- How to complete this task
Give back exactly the lines of the material below that start at the line containing "an isolated pair of neutral P and I" and end at the line containing "single gas-phase pair of neutral Cs", and no others.

- Data for this exercise
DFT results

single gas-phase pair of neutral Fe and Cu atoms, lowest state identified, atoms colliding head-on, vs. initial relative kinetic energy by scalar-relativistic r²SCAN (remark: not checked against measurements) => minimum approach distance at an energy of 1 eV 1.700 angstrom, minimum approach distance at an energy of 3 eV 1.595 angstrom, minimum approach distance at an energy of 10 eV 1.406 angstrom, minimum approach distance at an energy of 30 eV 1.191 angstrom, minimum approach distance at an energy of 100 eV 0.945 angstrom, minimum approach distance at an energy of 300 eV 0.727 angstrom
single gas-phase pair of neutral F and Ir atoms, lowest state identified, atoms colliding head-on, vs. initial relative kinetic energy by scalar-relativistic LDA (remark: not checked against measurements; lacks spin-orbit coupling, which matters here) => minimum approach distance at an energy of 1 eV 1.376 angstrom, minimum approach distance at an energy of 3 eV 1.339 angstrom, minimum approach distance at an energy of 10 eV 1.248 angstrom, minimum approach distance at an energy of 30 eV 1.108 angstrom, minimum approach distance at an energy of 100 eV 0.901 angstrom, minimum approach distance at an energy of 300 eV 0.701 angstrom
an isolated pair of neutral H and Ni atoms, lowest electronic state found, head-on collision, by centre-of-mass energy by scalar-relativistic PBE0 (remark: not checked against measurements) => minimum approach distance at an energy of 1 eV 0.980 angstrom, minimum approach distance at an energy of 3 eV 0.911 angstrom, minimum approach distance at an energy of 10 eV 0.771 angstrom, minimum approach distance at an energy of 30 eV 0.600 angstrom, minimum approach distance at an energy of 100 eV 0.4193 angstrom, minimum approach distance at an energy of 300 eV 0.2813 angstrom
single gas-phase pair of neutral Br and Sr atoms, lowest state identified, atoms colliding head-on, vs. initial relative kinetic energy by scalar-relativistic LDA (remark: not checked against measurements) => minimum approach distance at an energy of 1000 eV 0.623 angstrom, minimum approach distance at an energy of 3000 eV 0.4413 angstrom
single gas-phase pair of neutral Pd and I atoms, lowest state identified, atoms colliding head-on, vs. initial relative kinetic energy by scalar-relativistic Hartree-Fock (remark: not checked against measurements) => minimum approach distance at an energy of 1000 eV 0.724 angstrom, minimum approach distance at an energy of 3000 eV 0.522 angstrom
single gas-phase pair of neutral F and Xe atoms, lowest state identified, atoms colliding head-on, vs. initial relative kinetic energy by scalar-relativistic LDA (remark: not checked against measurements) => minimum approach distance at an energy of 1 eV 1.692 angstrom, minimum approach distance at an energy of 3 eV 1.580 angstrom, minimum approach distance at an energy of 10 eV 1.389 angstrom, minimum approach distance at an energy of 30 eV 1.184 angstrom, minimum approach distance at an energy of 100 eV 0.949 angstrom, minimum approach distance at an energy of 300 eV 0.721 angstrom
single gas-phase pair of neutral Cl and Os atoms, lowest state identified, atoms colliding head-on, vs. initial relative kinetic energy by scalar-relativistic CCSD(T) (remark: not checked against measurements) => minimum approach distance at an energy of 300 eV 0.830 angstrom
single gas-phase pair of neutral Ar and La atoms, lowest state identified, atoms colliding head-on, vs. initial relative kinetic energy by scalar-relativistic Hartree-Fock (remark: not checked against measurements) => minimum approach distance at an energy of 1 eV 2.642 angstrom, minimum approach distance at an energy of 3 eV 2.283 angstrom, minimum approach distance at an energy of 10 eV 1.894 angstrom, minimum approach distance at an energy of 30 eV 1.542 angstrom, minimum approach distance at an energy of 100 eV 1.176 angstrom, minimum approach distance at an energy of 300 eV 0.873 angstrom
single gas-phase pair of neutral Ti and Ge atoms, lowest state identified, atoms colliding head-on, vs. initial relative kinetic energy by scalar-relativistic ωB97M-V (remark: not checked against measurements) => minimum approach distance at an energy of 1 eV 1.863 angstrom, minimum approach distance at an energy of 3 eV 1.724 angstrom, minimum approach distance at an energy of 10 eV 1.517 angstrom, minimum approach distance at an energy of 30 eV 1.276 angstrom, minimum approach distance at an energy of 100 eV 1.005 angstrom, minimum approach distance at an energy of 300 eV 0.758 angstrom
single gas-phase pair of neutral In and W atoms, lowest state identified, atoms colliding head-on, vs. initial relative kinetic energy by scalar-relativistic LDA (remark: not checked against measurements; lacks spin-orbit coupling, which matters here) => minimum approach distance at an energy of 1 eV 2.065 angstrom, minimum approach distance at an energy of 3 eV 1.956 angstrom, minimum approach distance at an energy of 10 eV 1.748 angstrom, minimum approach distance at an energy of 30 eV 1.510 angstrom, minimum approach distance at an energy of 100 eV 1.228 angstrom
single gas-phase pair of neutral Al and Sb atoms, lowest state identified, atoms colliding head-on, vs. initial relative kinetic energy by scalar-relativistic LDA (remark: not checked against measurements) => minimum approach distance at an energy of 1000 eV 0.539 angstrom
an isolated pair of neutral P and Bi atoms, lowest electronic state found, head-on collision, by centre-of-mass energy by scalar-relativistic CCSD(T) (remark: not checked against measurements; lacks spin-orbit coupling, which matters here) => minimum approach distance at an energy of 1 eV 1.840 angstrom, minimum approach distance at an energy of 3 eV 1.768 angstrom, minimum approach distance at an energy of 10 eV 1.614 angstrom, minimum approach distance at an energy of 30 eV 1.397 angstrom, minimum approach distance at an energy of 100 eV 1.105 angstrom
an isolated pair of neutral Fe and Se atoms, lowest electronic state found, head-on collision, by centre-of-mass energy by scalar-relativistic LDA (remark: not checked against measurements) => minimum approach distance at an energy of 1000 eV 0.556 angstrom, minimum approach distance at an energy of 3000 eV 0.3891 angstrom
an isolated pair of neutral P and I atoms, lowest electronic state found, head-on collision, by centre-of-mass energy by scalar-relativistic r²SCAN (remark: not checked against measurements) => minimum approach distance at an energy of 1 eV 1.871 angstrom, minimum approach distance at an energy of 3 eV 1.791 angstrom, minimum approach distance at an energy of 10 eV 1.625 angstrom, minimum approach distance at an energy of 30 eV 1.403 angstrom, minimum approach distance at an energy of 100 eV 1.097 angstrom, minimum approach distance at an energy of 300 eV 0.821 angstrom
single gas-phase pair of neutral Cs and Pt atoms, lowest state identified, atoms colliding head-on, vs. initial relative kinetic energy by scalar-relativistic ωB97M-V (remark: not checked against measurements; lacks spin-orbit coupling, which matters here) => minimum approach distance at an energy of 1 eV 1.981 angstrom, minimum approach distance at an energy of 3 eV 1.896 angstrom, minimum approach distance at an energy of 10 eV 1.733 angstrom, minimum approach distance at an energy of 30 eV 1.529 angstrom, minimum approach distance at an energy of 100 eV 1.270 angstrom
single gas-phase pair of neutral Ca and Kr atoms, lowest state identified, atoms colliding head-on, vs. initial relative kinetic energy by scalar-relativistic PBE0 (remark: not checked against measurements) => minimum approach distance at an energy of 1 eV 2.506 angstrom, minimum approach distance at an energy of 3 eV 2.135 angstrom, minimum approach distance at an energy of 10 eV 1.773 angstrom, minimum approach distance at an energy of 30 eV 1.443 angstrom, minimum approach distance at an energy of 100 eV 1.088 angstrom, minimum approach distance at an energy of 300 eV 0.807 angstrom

- The answer
an isolated pair of neutral P and I atoms, lowest electronic state found, head-on collision, by centre-of-mass energy by scalar-relativistic r²SCAN (remark: not checked against measurements) => minimum approach distance at an energy of 1 eV 1.871 angstrom, minimum approach distance at an energy of 3 eV 1.791 angstrom, minimum approach distance at an energy of 10 eV 1.625 angstrom, minimum approach distance at an energy of 30 eV 1.403 angstrom, minimum approach distance at an energy of 100 eV 1.097 angstrom, minimum approach distance at an energy of 300 eV 0.821 angstrom
single gas-phase pair of neutral Cs and Pt atoms, lowest state identified, atoms colliding head-on, vs. initial relative kinetic energy by scalar-relativistic ωB97M-V (remark: not checked against measurements; lacks spin-orbit coupling, which matters here) => minimum approach distance at an energy of 1 eV 1.981 angstrom, minimum approach distance at an energy of 3 eV 1.896 angstrom, minimum approach distance at an energy of 10 eV 1.733 angstrom, minimum approach distance at an energy of 30 eV 1.529 angstrom, minimum approach distance at an energy of 100 eV 1.270 angstrom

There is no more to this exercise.